PROBLEM DETAILS
In the records below, take the line containing "Fm-3m ZrC(100) on" and reproduce it and every subsequent line exactly, adding nothing.

Stored data
━━━━

Machine-learning estimates, not calculations

With estimated HSE06, we obtain for Ag on Ga's site next to interstitial F in wurtzite GaN (space group P63mc) a binding energy Eb (positive if bound) for neutral pair from neutral constituents of 1.07 eV.

Calculations on Vac(Si)-mediated Cu(Si) diffusion in nickel disilicide (NiSi2) (space group Fm-3m) (fluorite-type) with ML-predicted r²SCAN yield a migration barrier of 1.71 eV.

With ML-HSE06, we obtain for the As(Te)–Be(Cd) pair in sphalerite-type cadmium(II) telluride a binding energy Eb (positive if bound) for As(Te)^{1+} + Be(Cd)^{0} ⇌ (As(Te)–Be(Cd))^{1+} of 0.17 eV.

With ML-predicted HSE06, we obtain for migration of the iron interstitial in indium gallium zinc oxide (InGaZnO4) (space group P2/m) (ordered crystalline, q = 0) a migration barrier of 0.55 eV.

With estimated HSE06, we obtain for F on O's site next to Re on Al's site in α-Al2O3 (space group R-3c) (remark: shallow levels aren't counted) a (1-/2-) thermodynamic transition level above the valence band edge of 7.27 eV.

With ML-predicted HSE06, we obtain for the Sn(Si)–Li(i) pair in β-trisilicon tetranitride (remark: shallow levels aren't counted) a (1+/1-) thermodynamic transition level above the valence band edge of 3.36 eV.

With estimated HSE06, we obtain for the C(In)–Si(In) pair in cubic diindium trioxide a binding energy Eb (positive if bound) for neutral pair from neutral constituents of 0.82 eV.

Calculations on Mg on Hf's site next to interstitial Na in monoclinic HfO2 (space group P21/c) with ML-HSE06 yield a binding energy Eb (positive if bound) for n-type limit, EF = Ec of 0.87 eV.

Machine-learned estimates follow: all values approximate what the named method would give, and none is a calculation or measurement. Some random noise has been added.

The table lists the surrogate r2SCAN bulk-to-interface transfer energy (dopant energy at the best interface site minus that in the semiconductor) for substitutional S at the Si(111) face beneath a layer of Zr5Ge3 (Mn5Si3 type) (remark: an idealized interface) as -1.9 eV.
Within the surrogate r2SCAN approximation, the dopant segregation energy (positive if the dopant prefers the semiconductor interior to every interface site) for a single H interstitial at the interface of TaN on Si(111) (remark: an idealized interface) takes the value about -1.31 eV.
Density functional theory with surrogate r2SCAN puts the bulk-to-interface segregation energy for the Be-on-Si substitution at the Si(001) face beneath a layer of amorphous Ta0.6Si0.4O2.3 (remark: an idealized interface; a learned potential made the glass) at -1.1 eV.
If surrogate r2SCAN is used for substitutional Sb on the Ge site located at the Ge(110)/CaGe (CrB type) boundary (remark: an idealized interface), the resulting dopant segregation energy (best interface site relative to the semiconductor interior, negative if the interface is preferred) is about -0.60 eV.
Property: best-site segregation energy; system: the N_i defect at the Pt3Pb (relaxed from COD 1523554)/Si(001) interface (remark: an idealized interface); surrogate r2SCAN value: -2.1 eV.
Next is the O interstitial at the interface of Ge(001) with an overlayer of amorphous La2O3 (remark: an idealized interface; a learned potential made the glass), where surrogate r2SCAN puts the interface segregation energy at -1.18 eV.
Based on surrogate r2SCAN, the interface segregation energy for one C atom in place of a host Ge atom at the interface that Ge(001) forms with Y3Si5 (remark: an idealized interface) is estimated at -1.2 eV.
The surrogate r2SCAN minimum segregation energy (interface minus semiconductor interior, at the most favourable site) for a single S interstitial at the Si(001) face beneath a layer of AuCu3 (relaxed from COD 9013496) (remark: an idealized interface) is -0.5 eV.
Estimated by a model fitted to DFT

tetragonal ThOSe(001) covered by fcc Ag(110) was studied in surrogate r2SCAN+rVV10 (remark: this method failed a lab check: work of separation), where its separation work equals 0.86 J/m^2.
Within surrogate r2SCAN+rVV10, hexagonal BN(0001) covered by body-centered tetragonal In(001) (remark: this method failed a lab check: work of separation) is found to have a separation work of 0.34 J/m^2.
Within surrogate r2SCAN+rVV10, rock-salt PaAs(100) covered by cubic LaZn(110) is found to have a separation work of 1.67 J/m^2.
cubic Rb2Te(111) covered by body-centered tetragonal In(110) was studied in surrogate r2SCAN+rVV10 (remark: this method failed a lab check: work of separation), where its separation work equals 0.34 J/m^2.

Surrogate-model predictions

Fm-3m Cu(110) on Pnma ThS2(001) / ML-estimated r2SCAN+rVV10 (remark: this method failed a lab check: work of separation) / ideal work of separation (W_sep): 1.63 J/m2
fcc Cu(110) deposited on trigonal BiPO4(0001) / ML-estimated r2SCAN+rVV10 (remark: this method failed a lab check: work of separation) / ideal work of separation (W_sep): 1.15 J/m2
tetragonal Hf3Ge2(110) deposited on orthorhombic ZrSi(001) / ML-estimated r2SCAN+rVV10 / ideal work of separation (W_sep): 3.99 J/m2
film of Au(001) on scheelite-structured BaWO4(101) / ML-estimated r2SCAN+rVV10 (remark: this method failed a lab check: a work of adhesion's change between two substrates) / separation work: 0.5 J/m2
R-3m UO2F2(0001) on P4/mbm RbAlF4(001) / ML-estimated r2SCAN+rVV10 / ideal work of separation (W_sep): 0.15 J/m2
P63/mmc TlInS2(10-12) on P63/mmc YSF(10-10) / ML-estimated r2SCAN+rVV10 / ideal work of separation (W_sep): 0.8 J/m2
cubic V3Sn(100) deposited on hexagonal TaB2(0001) / ML-estimated r2SCAN+rVV10 / ideal work of separation (W_sep): 4.37 J/m2
AlB2-type YSi2(10-11) deposited on tetragonal Fe2B(001) / ML-estimated r2SCAN+rVV10 / ideal work of separation (W_sep): 3.35 J/m2
orthorhombic BaPd(010) deposited on cubic MgAu(110) / ML-estimated r2SCAN+rVV10 / ideal work of separation (W_sep): 1.13 J/m2
hexagonal NbB2(10-11) deposited on hexagonal Re(0001) / ML-estimated r2SCAN+rVV10 / ideal work of separation (W_sep): 4.11 J/m2
P2/c ScNbO4(010) on Fm-3m Rb2PtCl6(100) / ML-estimated r2SCAN+rVV10 / ideal work of separation (W_sep): 0.33 J/m2
Bi(0001) on TaSi2(0001) (C40 structure) / ML-estimated r2SCAN+rVV10 (remark: this method has passed no lab check, and failed one on pairs that react) / separation work: 1.23 J/m2
hexagonal YCu5(10-10) deposited on orthorhombic Ni3B(001) / ML-estimated r2SCAN+rVV10 / ideal work of separation (W_sep): 3.86 J/m2
δ-Ni2Si(100) deposited on trigonal Tm2O2S(0001) / ML-estimated r2SCAN+rVV10 (remark: this method failed a lab check: work of separation) / ideal work of separation (W_sep): 1.63 J/m2
Pmmn Ag3Sn(021) on I4/mmm TiAl3(101) / ML-estimated r2SCAN+rVV10 / ideal work of separation (W_sep): 2.34 J/m2
Fm-3m ZrC(100) on Fm-3m ThP(100) / ML-estimated r2SCAN+rVV10 / ideal work of separation (W_sep): 1.3 J/m2
film of Ce(111) on TiO2(100) (rutile type) / ML-estimated r2SCAN+rVV10 (remark: this method failed a lab check: a work of adhesion's change between two substrates) / separation work: 2.3 J/m2
rock-salt NdSb(100) deposited on trigonal Tm2O2S(0001) / ML-estimated r2SCAN+rVV10 (remark: this method failed a lab check: work of separation) / ideal work of separation (W_sep): 1.13 J/m2
hexagonal Ti5Si3(10-10) deposited on C15 YPt2(100) / ML-estimated r2SCAN+rVV10 / ideal work of separation (W_sep): 3.58 J/m2
cubic LaMg(100) deposited on orthorhombic InGaN2(110) [wurtzite (10-10)] / ML-estimated r2SCAN+rVV10 (remark: this method failed a lab check: work of separation) / ideal work of separation (W_sep): 2.51 J/m2
GaSe(0001) [P6_3/mmc] deposited on hexagonal Si3N4(0001) / ML-estimated r2SCAN+rVV10 / ideal work of separation (W_sep): 0.45 J/m2
cubic DyH2(111) deposited on orthorhombic Ti6Ge5(010) / ML-estimated r2SCAN+rVV10 / ideal work of separation (W_sep): 1.99 J/m2
orthorhombic PtSi(101) deposited on tetragonal YB4(100) / ML-estimated r2SCAN+rVV10 / ideal work of separation (W_sep): 2.97 J/m2
fluorite CaF2(111) deposited on tetragonal Ca4As2O(001) / ML-estimated r2SCAN+rVV10 / ideal work of separation (W_sep): 0.55 J/m2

━━━━

RESPONSE TO THIS EXERCISE
Fm-3m ZrC(100) on Fm-3m ThP(100) / ML-estimated r2SCAN+rVV10 / ideal work of separation (W_sep): 1.3 J/m2
film of Ce(111) on TiO2(100) (rutile type) / ML-estimated r2SCAN+rVV10 (remark: this method failed a lab check: a work of adhesion's change between two substrates) / separation work: 2.3 J/m2
rock-salt NdSb(100) deposited on trigonal Tm2O2S(0001) / ML-estimated r2SCAN+rVV10 (remark: this method failed a lab check: work of separation) / ideal work of separation (W_sep): 1.13 J/m2
hexagonal Ti5Si3(10-10) deposited on C15 YPt2(100) / ML-estimated r2SCAN+rVV10 / ideal work of separation (W_sep): 3.58 J/m2
cubic LaMg(100) deposited on orthorhombic InGaN2(110) [wurtzite (10-10)] / ML-estimated r2SCAN+rVV10 (remark: this method failed a lab check: work of separation) / ideal work of separation (W_sep): 2.51 J/m2
GaSe(0001) [P6_3/mmc] deposited on hexagonal Si3N4(0001) / ML-estimated r2SCAN+rVV10 / ideal work of separation (W_sep): 0.45 J/m2
cubic DyH2(111) deposited on orthorhombic Ti6Ge5(010) / ML-estimated r2SCAN+rVV10 / ideal work of separation (W_sep): 1.99 J/m2
orthorhombic PtSi(101) deposited on tetragonal YB4(100) / ML-estimated r2SCAN+rVV10 / ideal work of separation (W_sep): 2.97 J/m2
fluorite CaF2(111) deposited on tetragonal Ca4As2O(001) / ML-estimated r2SCAN+rVV10 / ideal work of separation (W_sep): 0.55 J/m2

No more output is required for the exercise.